[What is expected]: When you reach the line that contains "Co 2.294 3.11 7.855" in the data below, start reproducing lines exactly, and stop after the line that contains "Co 2.296 5.088 9.461".

Saved entries
-*-*-
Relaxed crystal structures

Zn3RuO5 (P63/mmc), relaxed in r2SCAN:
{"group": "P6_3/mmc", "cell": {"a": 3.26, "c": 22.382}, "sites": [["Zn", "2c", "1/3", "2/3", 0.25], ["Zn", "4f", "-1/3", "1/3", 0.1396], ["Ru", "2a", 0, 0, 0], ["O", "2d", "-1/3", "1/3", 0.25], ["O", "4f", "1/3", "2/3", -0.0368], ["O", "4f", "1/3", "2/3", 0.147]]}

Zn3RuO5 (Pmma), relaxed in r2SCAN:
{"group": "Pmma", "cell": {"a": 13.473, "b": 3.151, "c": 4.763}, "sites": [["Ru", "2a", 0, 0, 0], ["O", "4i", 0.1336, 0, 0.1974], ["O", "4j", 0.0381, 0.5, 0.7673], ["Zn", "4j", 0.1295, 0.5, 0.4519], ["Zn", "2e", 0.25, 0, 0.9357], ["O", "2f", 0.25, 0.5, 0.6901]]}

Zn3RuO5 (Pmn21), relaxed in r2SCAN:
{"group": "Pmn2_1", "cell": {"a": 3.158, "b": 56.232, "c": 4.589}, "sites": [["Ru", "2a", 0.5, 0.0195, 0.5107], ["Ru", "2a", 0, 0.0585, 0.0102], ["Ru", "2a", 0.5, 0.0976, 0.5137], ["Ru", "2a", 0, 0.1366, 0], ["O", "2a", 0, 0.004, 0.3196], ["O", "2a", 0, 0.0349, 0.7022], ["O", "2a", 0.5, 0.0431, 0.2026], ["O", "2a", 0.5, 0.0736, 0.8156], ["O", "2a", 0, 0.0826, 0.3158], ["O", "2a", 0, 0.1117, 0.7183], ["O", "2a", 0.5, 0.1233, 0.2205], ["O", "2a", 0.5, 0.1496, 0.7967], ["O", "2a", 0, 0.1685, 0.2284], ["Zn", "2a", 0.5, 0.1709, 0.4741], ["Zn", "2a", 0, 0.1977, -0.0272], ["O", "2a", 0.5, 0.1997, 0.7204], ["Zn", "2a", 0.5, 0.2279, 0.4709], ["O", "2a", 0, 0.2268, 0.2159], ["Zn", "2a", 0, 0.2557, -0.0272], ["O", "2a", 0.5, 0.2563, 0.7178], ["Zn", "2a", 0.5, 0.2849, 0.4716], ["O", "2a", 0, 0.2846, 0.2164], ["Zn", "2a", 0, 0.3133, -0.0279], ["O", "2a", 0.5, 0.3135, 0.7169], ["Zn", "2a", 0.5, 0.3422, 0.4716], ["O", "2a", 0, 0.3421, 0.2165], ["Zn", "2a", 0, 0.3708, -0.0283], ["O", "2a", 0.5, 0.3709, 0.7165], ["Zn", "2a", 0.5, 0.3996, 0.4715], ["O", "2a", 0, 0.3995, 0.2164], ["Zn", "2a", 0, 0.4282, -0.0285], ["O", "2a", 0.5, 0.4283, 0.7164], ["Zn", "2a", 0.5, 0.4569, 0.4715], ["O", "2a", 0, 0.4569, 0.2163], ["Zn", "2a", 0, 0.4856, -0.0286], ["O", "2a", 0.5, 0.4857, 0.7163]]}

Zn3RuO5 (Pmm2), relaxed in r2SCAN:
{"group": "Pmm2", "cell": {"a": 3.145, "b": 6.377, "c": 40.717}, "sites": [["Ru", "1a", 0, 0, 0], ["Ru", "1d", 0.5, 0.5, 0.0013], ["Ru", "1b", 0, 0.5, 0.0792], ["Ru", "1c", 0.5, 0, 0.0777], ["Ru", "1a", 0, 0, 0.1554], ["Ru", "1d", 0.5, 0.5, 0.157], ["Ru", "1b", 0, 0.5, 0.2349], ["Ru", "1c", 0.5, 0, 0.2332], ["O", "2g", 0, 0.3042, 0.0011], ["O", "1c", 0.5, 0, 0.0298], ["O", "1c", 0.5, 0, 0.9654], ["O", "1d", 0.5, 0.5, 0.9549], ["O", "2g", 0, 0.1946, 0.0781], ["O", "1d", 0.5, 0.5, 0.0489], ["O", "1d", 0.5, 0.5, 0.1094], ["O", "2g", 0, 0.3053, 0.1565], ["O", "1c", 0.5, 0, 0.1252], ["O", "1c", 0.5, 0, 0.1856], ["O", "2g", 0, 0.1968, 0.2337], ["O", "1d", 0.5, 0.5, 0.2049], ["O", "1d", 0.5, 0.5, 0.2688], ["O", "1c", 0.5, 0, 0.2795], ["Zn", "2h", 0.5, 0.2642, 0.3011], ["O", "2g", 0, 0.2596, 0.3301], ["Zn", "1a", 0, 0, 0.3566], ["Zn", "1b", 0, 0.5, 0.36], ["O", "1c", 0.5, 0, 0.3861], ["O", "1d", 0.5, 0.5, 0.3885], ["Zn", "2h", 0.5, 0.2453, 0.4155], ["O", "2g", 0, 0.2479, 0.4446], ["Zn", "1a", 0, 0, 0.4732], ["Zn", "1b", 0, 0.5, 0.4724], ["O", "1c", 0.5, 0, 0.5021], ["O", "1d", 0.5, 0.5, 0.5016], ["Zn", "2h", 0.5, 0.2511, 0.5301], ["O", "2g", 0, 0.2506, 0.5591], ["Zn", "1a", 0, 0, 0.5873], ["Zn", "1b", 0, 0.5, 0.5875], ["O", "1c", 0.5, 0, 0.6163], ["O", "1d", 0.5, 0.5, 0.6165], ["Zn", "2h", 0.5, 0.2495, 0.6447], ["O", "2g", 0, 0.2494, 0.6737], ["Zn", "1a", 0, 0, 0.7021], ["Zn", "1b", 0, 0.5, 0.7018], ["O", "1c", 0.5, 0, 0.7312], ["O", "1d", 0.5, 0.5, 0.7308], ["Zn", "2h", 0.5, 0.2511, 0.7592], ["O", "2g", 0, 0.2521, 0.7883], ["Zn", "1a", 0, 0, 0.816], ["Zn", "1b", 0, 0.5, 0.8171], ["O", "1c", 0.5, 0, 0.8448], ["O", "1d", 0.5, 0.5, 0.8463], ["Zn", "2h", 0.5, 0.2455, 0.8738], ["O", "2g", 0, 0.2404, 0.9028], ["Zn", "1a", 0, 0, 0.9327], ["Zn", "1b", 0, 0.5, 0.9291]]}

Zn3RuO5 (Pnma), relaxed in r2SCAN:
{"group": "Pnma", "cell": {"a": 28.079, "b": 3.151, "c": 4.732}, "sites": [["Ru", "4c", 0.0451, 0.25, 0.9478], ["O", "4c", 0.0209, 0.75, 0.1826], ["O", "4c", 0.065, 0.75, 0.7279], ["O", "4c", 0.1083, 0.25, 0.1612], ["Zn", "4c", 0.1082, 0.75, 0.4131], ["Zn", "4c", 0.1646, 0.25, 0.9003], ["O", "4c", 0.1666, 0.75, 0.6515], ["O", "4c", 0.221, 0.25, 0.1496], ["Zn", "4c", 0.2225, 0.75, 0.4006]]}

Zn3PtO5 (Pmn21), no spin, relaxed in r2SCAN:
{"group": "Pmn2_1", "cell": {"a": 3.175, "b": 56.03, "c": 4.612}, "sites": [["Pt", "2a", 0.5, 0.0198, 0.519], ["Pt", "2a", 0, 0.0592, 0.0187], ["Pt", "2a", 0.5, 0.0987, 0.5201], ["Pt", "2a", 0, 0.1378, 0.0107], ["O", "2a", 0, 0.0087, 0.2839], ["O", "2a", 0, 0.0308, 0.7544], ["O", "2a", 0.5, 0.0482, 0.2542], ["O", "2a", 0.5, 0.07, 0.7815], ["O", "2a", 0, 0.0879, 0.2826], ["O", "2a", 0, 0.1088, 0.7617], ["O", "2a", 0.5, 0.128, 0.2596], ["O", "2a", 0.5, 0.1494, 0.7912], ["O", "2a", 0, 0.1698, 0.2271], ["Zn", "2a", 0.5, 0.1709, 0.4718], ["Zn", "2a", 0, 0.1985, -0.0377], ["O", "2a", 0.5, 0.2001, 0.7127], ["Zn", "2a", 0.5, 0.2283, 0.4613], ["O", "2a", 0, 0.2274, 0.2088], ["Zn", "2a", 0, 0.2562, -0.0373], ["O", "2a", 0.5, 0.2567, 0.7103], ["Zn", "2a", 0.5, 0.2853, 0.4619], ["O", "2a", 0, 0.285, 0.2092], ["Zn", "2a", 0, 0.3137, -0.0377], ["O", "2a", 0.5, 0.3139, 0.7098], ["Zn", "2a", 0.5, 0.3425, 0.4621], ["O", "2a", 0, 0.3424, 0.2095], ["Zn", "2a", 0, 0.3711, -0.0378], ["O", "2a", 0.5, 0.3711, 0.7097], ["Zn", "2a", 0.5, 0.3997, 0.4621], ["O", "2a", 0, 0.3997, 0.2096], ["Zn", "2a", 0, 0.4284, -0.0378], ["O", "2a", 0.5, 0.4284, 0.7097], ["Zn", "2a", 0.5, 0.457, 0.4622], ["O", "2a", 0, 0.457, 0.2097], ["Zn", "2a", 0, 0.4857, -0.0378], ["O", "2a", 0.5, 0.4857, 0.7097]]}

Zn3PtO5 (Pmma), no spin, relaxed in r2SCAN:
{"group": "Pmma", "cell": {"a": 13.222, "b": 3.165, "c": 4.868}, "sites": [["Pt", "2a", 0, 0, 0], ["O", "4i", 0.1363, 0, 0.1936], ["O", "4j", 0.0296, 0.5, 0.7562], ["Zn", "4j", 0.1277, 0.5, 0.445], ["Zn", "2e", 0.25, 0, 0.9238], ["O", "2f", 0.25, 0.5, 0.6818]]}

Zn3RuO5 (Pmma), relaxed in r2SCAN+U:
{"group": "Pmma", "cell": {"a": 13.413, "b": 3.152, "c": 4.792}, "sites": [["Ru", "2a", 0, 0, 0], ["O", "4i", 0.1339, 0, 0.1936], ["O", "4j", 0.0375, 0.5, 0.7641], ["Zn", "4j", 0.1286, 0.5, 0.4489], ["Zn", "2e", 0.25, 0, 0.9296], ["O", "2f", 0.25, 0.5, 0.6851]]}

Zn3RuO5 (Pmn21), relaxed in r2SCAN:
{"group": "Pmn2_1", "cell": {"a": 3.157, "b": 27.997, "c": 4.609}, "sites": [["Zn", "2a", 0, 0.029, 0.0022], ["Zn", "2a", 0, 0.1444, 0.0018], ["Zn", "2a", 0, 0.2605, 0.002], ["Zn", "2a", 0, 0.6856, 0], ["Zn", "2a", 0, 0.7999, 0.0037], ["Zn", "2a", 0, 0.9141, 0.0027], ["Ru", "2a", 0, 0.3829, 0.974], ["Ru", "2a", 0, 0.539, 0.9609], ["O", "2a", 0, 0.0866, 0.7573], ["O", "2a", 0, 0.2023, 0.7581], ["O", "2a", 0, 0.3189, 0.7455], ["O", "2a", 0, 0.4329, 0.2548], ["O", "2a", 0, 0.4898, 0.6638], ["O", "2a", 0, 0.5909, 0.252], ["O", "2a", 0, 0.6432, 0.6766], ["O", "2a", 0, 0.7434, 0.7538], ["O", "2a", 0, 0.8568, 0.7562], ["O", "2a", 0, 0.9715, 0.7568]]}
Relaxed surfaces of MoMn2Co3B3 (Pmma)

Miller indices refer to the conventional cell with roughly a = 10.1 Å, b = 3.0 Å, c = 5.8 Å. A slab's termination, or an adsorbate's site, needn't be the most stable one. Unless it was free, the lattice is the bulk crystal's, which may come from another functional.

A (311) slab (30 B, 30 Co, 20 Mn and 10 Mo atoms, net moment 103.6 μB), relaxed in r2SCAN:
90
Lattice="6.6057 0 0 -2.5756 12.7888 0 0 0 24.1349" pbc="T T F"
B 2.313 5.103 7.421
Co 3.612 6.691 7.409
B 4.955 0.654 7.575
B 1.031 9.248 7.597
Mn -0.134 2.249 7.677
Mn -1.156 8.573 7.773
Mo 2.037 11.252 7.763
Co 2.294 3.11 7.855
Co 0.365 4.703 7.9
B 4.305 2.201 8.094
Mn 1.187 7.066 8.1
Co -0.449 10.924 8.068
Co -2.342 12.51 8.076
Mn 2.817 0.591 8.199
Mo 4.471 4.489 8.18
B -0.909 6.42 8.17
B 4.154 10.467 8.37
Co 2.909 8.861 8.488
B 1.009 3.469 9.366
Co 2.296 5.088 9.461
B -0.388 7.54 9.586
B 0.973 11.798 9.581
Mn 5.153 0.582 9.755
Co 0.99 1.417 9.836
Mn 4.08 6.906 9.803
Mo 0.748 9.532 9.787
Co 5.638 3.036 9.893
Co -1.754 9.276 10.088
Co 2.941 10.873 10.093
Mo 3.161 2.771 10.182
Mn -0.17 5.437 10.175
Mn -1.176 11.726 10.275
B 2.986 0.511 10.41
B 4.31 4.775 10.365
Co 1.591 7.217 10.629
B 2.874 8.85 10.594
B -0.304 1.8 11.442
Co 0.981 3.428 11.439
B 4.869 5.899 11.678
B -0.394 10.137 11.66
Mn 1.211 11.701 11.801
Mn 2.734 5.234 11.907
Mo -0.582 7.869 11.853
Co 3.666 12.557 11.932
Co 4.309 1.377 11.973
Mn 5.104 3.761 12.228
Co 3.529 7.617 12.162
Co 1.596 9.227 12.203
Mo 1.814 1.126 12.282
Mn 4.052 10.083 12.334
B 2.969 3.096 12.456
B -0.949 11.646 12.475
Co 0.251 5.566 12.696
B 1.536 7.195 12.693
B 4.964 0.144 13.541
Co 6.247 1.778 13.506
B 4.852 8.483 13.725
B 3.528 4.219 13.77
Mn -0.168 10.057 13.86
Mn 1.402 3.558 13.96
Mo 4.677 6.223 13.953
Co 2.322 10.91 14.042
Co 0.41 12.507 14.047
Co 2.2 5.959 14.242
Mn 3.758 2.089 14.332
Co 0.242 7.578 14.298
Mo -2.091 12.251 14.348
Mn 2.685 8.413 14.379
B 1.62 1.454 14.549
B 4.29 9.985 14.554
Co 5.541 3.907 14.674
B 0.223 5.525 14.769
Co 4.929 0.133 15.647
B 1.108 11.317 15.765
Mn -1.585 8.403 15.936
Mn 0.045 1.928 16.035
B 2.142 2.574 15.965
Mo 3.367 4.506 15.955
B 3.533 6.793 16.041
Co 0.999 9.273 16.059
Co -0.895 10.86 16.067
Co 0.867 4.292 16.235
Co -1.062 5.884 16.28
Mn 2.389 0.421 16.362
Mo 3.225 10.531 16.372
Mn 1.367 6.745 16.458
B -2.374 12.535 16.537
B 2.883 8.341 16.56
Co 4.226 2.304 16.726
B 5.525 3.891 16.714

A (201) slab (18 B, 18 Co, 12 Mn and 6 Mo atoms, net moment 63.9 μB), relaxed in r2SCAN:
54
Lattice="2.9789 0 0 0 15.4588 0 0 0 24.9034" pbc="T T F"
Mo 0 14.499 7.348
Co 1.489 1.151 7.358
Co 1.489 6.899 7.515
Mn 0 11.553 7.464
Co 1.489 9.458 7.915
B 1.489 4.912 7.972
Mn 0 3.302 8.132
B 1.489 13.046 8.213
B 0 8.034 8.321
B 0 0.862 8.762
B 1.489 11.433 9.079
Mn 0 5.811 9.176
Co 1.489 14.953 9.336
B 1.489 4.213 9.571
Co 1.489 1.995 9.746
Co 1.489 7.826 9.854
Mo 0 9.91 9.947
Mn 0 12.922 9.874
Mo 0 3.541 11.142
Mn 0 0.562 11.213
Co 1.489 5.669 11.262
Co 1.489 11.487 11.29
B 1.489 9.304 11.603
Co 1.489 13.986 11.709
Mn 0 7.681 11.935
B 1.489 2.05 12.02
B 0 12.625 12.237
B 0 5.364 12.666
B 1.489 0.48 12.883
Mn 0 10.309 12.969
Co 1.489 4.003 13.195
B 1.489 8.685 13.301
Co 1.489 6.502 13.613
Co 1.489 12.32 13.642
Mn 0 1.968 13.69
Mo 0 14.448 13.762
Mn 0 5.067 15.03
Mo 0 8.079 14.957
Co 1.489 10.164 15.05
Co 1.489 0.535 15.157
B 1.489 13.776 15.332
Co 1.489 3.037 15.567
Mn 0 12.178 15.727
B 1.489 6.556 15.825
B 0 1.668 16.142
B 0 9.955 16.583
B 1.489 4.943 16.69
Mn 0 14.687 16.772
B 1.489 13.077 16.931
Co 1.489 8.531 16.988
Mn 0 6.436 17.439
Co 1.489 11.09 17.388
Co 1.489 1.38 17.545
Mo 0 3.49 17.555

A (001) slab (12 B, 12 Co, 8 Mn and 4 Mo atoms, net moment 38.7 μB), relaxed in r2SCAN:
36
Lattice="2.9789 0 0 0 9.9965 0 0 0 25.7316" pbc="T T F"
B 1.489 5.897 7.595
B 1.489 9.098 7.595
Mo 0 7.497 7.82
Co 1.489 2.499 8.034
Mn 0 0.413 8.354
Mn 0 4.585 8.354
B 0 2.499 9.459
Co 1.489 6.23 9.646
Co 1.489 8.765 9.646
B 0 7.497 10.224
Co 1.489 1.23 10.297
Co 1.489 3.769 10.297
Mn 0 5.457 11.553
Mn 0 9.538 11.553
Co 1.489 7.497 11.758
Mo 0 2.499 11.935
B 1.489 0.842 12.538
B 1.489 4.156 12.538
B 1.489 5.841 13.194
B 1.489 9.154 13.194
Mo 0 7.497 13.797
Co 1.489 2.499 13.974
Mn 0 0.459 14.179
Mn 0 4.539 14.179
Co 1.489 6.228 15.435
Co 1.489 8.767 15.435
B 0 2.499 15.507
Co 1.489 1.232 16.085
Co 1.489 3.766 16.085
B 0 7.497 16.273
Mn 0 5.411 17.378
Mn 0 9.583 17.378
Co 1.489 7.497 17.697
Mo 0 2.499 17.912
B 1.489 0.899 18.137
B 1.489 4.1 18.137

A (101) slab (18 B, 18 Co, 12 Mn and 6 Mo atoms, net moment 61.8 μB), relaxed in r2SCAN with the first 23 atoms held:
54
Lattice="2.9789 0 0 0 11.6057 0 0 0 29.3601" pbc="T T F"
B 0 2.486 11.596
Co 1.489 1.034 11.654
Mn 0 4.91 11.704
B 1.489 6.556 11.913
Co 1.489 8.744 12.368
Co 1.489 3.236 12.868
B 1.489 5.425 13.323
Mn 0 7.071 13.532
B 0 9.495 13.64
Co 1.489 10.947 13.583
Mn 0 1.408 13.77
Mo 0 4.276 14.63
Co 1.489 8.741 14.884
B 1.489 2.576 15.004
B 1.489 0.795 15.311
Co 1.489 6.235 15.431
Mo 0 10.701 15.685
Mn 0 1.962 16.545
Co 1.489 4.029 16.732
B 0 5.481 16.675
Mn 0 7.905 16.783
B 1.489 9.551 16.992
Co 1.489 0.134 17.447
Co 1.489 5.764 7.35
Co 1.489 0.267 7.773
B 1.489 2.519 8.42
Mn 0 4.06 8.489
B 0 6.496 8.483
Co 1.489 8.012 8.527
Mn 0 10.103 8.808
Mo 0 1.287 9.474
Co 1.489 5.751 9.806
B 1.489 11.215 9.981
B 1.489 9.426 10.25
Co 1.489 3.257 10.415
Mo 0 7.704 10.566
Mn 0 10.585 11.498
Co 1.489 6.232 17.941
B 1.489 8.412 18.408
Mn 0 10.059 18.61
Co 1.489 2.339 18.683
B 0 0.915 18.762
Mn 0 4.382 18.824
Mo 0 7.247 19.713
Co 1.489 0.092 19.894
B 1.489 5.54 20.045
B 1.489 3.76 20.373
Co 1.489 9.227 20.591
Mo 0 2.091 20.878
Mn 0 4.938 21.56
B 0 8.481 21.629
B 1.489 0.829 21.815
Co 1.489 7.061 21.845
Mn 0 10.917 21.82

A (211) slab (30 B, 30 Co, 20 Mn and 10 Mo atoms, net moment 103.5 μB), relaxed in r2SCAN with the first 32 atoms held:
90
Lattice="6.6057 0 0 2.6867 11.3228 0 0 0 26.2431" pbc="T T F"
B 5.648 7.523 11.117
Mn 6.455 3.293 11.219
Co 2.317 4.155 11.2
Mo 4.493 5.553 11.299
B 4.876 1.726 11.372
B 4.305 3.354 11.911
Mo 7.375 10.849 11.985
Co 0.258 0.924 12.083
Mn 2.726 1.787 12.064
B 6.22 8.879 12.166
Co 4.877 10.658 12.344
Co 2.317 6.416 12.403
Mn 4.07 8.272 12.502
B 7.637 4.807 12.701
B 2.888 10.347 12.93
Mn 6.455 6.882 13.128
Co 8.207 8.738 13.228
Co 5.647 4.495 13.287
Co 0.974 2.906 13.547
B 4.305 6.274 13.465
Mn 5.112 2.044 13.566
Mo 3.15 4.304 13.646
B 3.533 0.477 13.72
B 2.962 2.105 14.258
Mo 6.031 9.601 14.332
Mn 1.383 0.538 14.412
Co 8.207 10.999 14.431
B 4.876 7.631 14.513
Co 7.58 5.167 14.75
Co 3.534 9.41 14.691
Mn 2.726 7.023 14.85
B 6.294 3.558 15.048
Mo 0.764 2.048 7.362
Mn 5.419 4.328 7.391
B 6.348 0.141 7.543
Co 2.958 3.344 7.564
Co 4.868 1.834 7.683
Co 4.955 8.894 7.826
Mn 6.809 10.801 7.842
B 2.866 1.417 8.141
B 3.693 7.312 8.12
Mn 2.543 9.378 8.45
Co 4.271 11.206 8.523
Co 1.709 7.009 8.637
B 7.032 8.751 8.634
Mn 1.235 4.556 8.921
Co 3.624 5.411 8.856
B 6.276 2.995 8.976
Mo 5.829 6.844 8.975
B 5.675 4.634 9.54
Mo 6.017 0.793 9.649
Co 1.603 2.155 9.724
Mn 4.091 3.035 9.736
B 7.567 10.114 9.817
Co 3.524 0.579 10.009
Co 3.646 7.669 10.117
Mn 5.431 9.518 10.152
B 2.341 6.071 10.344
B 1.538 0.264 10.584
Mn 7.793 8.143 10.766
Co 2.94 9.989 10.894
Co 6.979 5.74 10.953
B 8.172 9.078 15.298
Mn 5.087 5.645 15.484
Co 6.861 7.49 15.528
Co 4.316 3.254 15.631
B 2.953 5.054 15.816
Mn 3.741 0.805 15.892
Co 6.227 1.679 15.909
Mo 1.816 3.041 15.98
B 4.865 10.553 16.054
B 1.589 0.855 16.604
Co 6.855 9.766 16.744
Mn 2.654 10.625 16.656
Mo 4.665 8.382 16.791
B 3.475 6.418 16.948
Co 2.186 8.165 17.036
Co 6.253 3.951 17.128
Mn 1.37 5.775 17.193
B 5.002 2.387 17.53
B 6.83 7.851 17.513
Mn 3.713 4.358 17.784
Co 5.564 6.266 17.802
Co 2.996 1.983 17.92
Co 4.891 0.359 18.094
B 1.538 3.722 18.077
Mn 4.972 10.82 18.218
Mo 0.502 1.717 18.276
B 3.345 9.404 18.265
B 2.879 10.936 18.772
-*-*-
[Answer]:
Co 2.294 3.11 7.855
Co 0.365 4.703 7.9
B 4.305 2.201 8.094
Mn 1.187 7.066 8.1
Co -0.449 10.924 8.068
Co -2.342 12.51 8.076
Mn 2.817 0.591 8.199
Mo 4.471 4.489 8.18
B -0.909 6.42 8.17
B 4.154 10.467 8.37
Co 2.909 8.861 8.488
B 1.009 3.469 9.366
Co 2.296 5.088 9.461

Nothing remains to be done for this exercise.